_Problem statement:_
Only the lines from the beginning of the data below through the line that contains "W(CO)6 on clean" should be repeated, exactly as written.

_Data shown:_
crystal; symmetry; case; method; remark; result
ditungsten nitride; #141; -; r²SCAN; "not checked against measurements; the lattice has imaginary phonons at 295 K in one or more functionals"; "total Fermi surface area, summed over both spins 34.8 Å⁻²; ⟨vF⟩ 5.54 ×10⁵ m/s; density of states at the Fermi level 0.502 states/(eV atom)"
gas-phase electron-impact ion-pair formation Si2F6 + e⁻ → SiF3⁺ + SiF3⁻ + e⁻; -; parent molecule: hexafluorodisilane; CCSD(T)//ωB97X-D3(BJ); not checked against measurements; thermodynamic threshold energy at 0 K 10.41 eV
the reaction CH3CH2CH* → CH3CH2C* + H* on Ir(211); -; -; RPBE//rev-vdW-DF2; not checked against measurements; reaction energy at infinite separation of the adsorbed species -0.48 eV
gas-phase dissociative electron attachment e⁻ + GaMe2(NCO) → GaMe(NCO) + CH3⁻; -; -; ωB97M-V//ωB97X-D3(BJ); not checked against measurements; thermodynamic threshold energy at 0 K 3.17 eV
wurtzite Ga0.75Sc0.25N with Lu on 4.17% of the cation sites; -; stress-free, one quasi-random Ga34Sc12Lu2N48 cell, uniform polarization reversal through the layered hexagonal structure; r2SCAN+rVV10; "this method missed its lab check; real films switch at far lower fields"; "homogeneous-switching coercive field from the path's steepest slope, forward 23.3 MV/cm; backward intrinsic coercive field (maximum-slope estimate from the switching path) 23.0 MV/cm"
W(CO)6 on clean Ru(0001); -; coverage 0.99 per nm², intact; r2SCAN+rVV10; at best metastable, as a reacted form is lower in r2SCAN+rVV10; "shortest adsorbate–surface W–Ru distance 2.71 Å; shortest adsorbate–surface C–Ru distance 1.99 Å; shortest adsorbate–surface O–Ru distance 2.17 Å; largest Δd(W-C) on adsorption 0.350 Å; largest Δd(C-O) on adsorption 0.112 Å"
(102) moly disilicide surface; #139; outer planes as cut: Si/Si/Mo/Si at depths of 0.0/0.4/0.8/1.2 Å, axes: 3.2 × 3.2 × 7.9 Å; rev-vdW-DF2; not checked against measurements; "specific surface energy (at mid-range chemical potentials) 2.65 J m⁻²; specific surface energy (Si-poor limit) 2.78 J m⁻²; specific surface energy (Si-rich limit) 2.52 J m⁻²"
Ni(EtCp) adsorbed on Ni-terminated δ-Ni2Si(100) (axes b < a < c); -; -; rev-vdW-DF2; -; "shortest Ni-Si distance (adsorbate Ni, surface Si) 2.27 Å; shortest nickel-nickel bond from adsorbate to surface 2.48 Å; shortest C-Ni distance (adsorbate C, surface Ni) 2.08 Å; r_max(Ni–C), adsorbate-internal bonds 2.20 Å; longest intra-adsorbate C-C bond length 1.53 Å; intra-adsorbate Ni–H bond length 1.72 Å"
an isolated pair of neutral Ne and Mn atoms; -; lowest electronic state found, relative to the separate atoms; scalar-relativistic LDA; not checked against measurements; "potential energy of interaction with the atoms 0.9 Å apart 68.35 eV; potential energy of interaction with the atoms 1 Å apart 43.95 eV; potential energy of interaction with the atoms 1.1 Å apart 27.60 eV; potential energy of interaction with the atoms 1.2 Å apart 17.33 eV; potential energy of interaction with the atoms 1.3 Å apart 11.05 eV; potential energy of interaction with the atoms 1.4 Å apart 7.042 eV"
pyridine adsorbed on Si(111), with one Cl on each top Si atom; -; coverage 0.87 per nm², intact; HSE06-D3//r2SCAN+rVV10; not checked against measurements; adsorption energy, defined as E(adsorbate/surface) − E(surface) − E(free adsorbate) -0.34 eV
gaseous IF3; -; name: iodine trifluoride; r2SCAN-D4//ωB97X-D3(BJ); not checked against measurements; "VIE 10.88 eV; adiabatic ionization energy 10.84 eV; vertical electron affinity (VEA) 1.34 eV; adiabatic electron affinity Eea 2.78 eV; vertical electron detachment energy of the anion 3.80 eV"
polar Pca2₁ phase of ZrO2 with 6.25 cat.% Y and compensating vacancies on 1.56% of O sites; -; (111) film at -1% biaxial strain, one quasi-random Zr30Y2O63 cell, single domain, axis 1 the long one and 3 along the polarization as counted from fluorite; LDA; not checked against measurements; "stiffness matrix element C44 81 GPa; stiffness matrix element C55 84 GPa; stiffness matrix element C66 119 GPa"
gaseous Ru(CO)2(N2)⁺; -; doublet, cation of: dicarbonyl(dinitrogen)ruthenium; ωB97X-D3(BJ); -; "Ru partial atomic charge (Hirshfeld) 0.57 e; lowest carbonyl ligand Hirshfeld charge q(CO) 0.11 e; highest sum of the C and O Hirshfeld charges within one carbonyl ligand 0.13 e; Hirshfeld charge on the dinitrogen ligand 0.18 e; spin population (Hirshfeld) of the ruthenium atom 0.98; Hirshfeld spin population ρs of each carbonyl 0.01"
acid hydrolysis of the Ta–O bond in the Ta2O5 cluster model TaO(OH)2-OTaO(OH)2 by aqueous H3O⁺; -; 6 further explicit waters, etchant at 1 mol/L, hydrolysis; B3LYP-D4/C-PCM; "this method missed its lab check; the metal has fewer neighbors than in many solids, so may react far more easily than its film; the metal may hold too few waters; ωB97M-V's barriers on metals are below measured ones; forms with a further bridge, which can be much lower, were left out"; G(top) − G(bottom) at 25 °C for the two points that set the ωB97M-V barrier 85.1 kJ/mol
4-atom Mn nanocluster on ML h-BN; -; lowest heaped or upright form; r2SCAN+rVV10; -; "shortest Mn-Mn bond length in the cluster 2.74 Å; distance to the nearest surface N atom 3.57 Å; sum of the Bader charges of the cluster atoms 0.10 e; ms of the cluster (Hirshfeld, net) 19.7 μ_B; adhesion energy of the cluster to the support, without cluster relaxation energy (positive = attractive) 0.45 eV"
amorphous form of InGaZnO4; -; O atom (bonded to 1 In and 2 Zn at 1.89 to 2.05 Å), defect-free, quenched sample 1; r2SCAN with semicore states; "such values missed their lab check; a learned potential made the glass; the sign means little, as η is near 1"; electric quadrupole coupling constant C_Q of the O-17 nucleus -5.32 MHz
alpha-AsRh2; -; r2SCAN structure; PBEsol + Boltzmann transport with a constant mean free path; the same calculation in r2SCAN missed its lab check; ordinary Hall coefficient for ωcτ ≪ 1 at 295 K (RH < 0 for electrons) 2.76 ×10⁻¹⁰ m³/C
B2Co2La; #139; r2SCAN structure; r2SCAN + Boltzmann transport with a constant relaxation time; this method missed its lab check on Hall coefficients for a constant mean free path; "ordinary Hall coefficient R0 at 295 K in a weak field parallel to a (negative for electron-like carriers) 0.102 ×10⁻¹⁰ m³/C; ordinary Hall coefficient R0 in the low-field limit (T = 295 K, H ∥ c, negative for electrons) 4.34 ×10⁻¹⁰ m³/C; 295 K ordinary Hall coeff. (low field, avg. over directions, − for electrons, + for holes) 1.52 ×10⁻¹⁰ m³/C"
F⁻-mediated splitting of Si(OSiH3)3-OSiH3 (SiO2 model cluster) at its Si–O bond under aqueous conditions; -; 3 further explicit waters, etchant at 1 mol/L, associative path; ωB97M-V/SMD//B3LYP-D4; this method missed its lab check; "Gibbs free energy of the reactant complex relative to the separated reactants at 25 °C 45.6 kJ/mol; ΔG(INT) vs. separated reactants (adduct, 25 °C) 27.3 kJ/mol; relative free energy of TS2 at 25 °C (Si-O cleavage, separated reactants taken as zero) 79.2 kJ/mol; G(product complex) − G(separated reactants) at 25 °C 36.6 kJ/mol"
the gas-phase dissociation WCp2H2 → WCpH2 + Cp; -; -; B2GP-PLYP-D3(BJ)//ωB97X-D3(BJ); "not checked against measurements; a ground state's spin is unsure"; dissociation energy at 0 K 5.92 eV
In-Ga-Zn oxide (amorphous, 3:1:1 metal atomic ratio); -; "O atom (bonded to 2 In and 1 Ga; 3.51 Å from the defect) at an O vacancy holding one H (charge +1; as H on metal; the missing O was bonded to 3 In; nearest metals In at 2.1 Å, In at 2.1 Å, In at 2.1 Å, Ga at 3.5 Å and In at 3.8 Å)"; r²SCAN; "not checked against measurements; a learned potential made the glass; without the cell's charged background, about 0.2 eV higher per unit of positive charge; with the core hole its sign may differ"; "initial-state ΔBE(O 1s) vs. the O mean in the defect-free film 0.07 eV; initial-state ΔBE(O 1s) vs. the same atom without the defect 0.01 eV"
gaseous TaF4(OiPr); -; name: tetrafluoro(isopropoxo)tantalum; ωB97X-D3(BJ); -; vibrational zero-point energy 2.935 eV
gas-phase dissociative ionization e⁻ + NEt3 → CH3CHN(CH2CH3)2⁺ + H + 2 e⁻; -; parent molecule: triethylamine; B2GP-PLYP-D3(BJ)//ωB97X-D3(BJ); this method's mean absolute error is over its lab check's limit; thermodynamic threshold energy at 0 K 8.54 eV
polar orthorhombic (Pca21) ZrO2; -; (111) film at +2% biaxial strain, uniform polarization reversal with oxygen crossing the cation planes, through Pbcm; r²SCAN; not checked against measurements; "polarization switching barrier 162.0 meV per formula unit; half of the polarisation reversal 2P_s along the c-axis 72.5 μC/cm2"
SnSe2 monolayer supported on a polar α-In2Se3-like Ga2Se3 monolayer; -; 1×1 on 1×1 cells, the polar layer strained to fit, as the polar layer's dipole switches from away from SnSe2 to toward it; optB86b-vdW; "not checked against measurements; rough, as the gap is nearly or fully closed"; "ΔE 1.06 meV Å⁻²; valence-band offset shift Δ[Ev(SnSe2) − Ev(polar layer)] -0.880 eV; change in ΔEC (EC of SnSe2 minus EC of the polar layer) -1.130 eV; mean electrostatic potential shift Δφ at the atoms of SnSe2 minus that at the atoms of the polar layer 0.819 V"
(001) face of bare monoclinic WO3; -; ordered monolayer of the carboxylic acid C13H10O2 (R-COOH → RCOO* + H*, R = biphenyl-4-yl, H* on a surface anion), 1.84 molecules per nm², 1 per cell; BEEF-vdW on rev-vdW-DF2 geometries; "not checked against measurements; protons moved, so the layer isn't quite the equation's product"; reaction energy per molecule relative to the uncoated surface and gas-phase molecules (negative = favorable) -1.08 eV
wurtzite AlN with Sc on 41.7% of the cation sites; -; stress-free, one quasi-random Al28Sc20N48 cell, single domain; LDA; functionals disagree widely; effective d33,f of a film clamped by its substrate, along c 25.93 pm/V
the gas-phase reaction Ag(NMe2) → AgH + MeN=CH2; -; -; transition-state theory on r2SCAN-D4//PBE0-D3(BJ); not checked against measurements; "log10(k∞/s⁻¹) at 200 °C -2.7; log10(k∞/s⁻¹) at 300 °C 0.2; log10(k∞/s⁻¹) at 400 °C 2.2"
an adlayer of cod on Al/Ir-terminated IrAl(110); -; 1.79 nm² cell, cod: 1,5-cyclooctadiene; rev-vdW-DF2; -; "electron work function at a surface coverage of 0.6 nm⁻² 4.41 eV; mean Bader charge per adsorbate at 0.6 per nm² -0.36 e; electron work function at a surface coverage of 1.1 nm⁻² 3.85 eV; mean Bader charge per adsorbate at 1.1 per nm² -0.42 e; electron work function at a surface coverage of 1.7 nm⁻² 3.69 eV; mean Bader charge per adsorbate at 1.7 per nm² -0.35 e"
amorphous HfO2 with 6.7 OH per nm²; -; "reaction PhPO3H2 → C6H6O3P* + H* (by O-H scission; PhPO3H2 = phenylphosphonic acid), 1.19 nm² cell"; ωB97M-V//r2SCAN+rVV10; "not checked against measurements; one patch of a glass that a learned potential made"; reaction energy with the products still adsorbed, referenced to the separated reactants -2.53 eV
AlN(0001) with Al on-top site coverages θ(OH) = 0.75 and θ(H2O) = 0.25; -; "band of the O-H stretch of hydrogen-bonded OH2 bonded to Al (the 5th highest in wavenumber of 6 such; one mode per cell), 1.0 nm² cell"; rev-vdW-DF2; the slab has an unscreened polarization field; average length of the bonds undergoing the stretching vibration 1.039 Å
titanium(III) nitride; #225; in compression along [110], other stresses relaxed; r²SCAN; -; small-strain Young's modulus 484 GPa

_Output for this task:_
crystal; symmetry; case; method; remark; result
ditungsten nitride; #141; -; r²SCAN; "not checked against measurements; the lattice has imaginary phonons at 295 K in one or more functionals"; "total Fermi surface area, summed over both spins 34.8 Å⁻²; ⟨vF⟩ 5.54 ×10⁵ m/s; density of states at the Fermi level 0.502 states/(eV atom)"
gas-phase electron-impact ion-pair formation Si2F6 + e⁻ → SiF3⁺ + SiF3⁻ + e⁻; -; parent molecule: hexafluorodisilane; CCSD(T)//ωB97X-D3(BJ); not checked against measurements; thermodynamic threshold energy at 0 K 10.41 eV
the reaction CH3CH2CH* → CH3CH2C* + H* on Ir(211); -; -; RPBE//rev-vdW-DF2; not checked against measurements; reaction energy at infinite separation of the adsorbed species -0.48 eV
gas-phase dissociative electron attachment e⁻ + GaMe2(NCO) → GaMe(NCO) + CH3⁻; -; -; ωB97M-V//ωB97X-D3(BJ); not checked against measurements; thermodynamic threshold energy at 0 K 3.17 eV
wurtzite Ga0.75Sc0.25N with Lu on 4.17% of the cation sites; -; stress-free, one quasi-random Ga34Sc12Lu2N48 cell, uniform polarization reversal through the layered hexagonal structure; r2SCAN+rVV10; "this method missed its lab check; real films switch at far lower fields"; "homogeneous-switching coercive field from the path's steepest slope, forward 23.3 MV/cm; backward intrinsic coercive field (maximum-slope estimate from the switching path) 23.0 MV/cm"
W(CO)6 on clean Ru(0001); -; coverage 0.99 per nm², intact; r2SCAN+rVV10; at best metastable, as a reacted form is lower in r2SCAN+rVV10; "shortest adsorbate–surface W–Ru distance 2.71 Å; shortest adsorbate–surface C–Ru distance 1.99 Å; shortest adsorbate–surface O–Ru distance 2.17 Å; largest Δd(W-C) on adsorption 0.350 Å; largest Δd(C-O) on adsorption 0.112 Å"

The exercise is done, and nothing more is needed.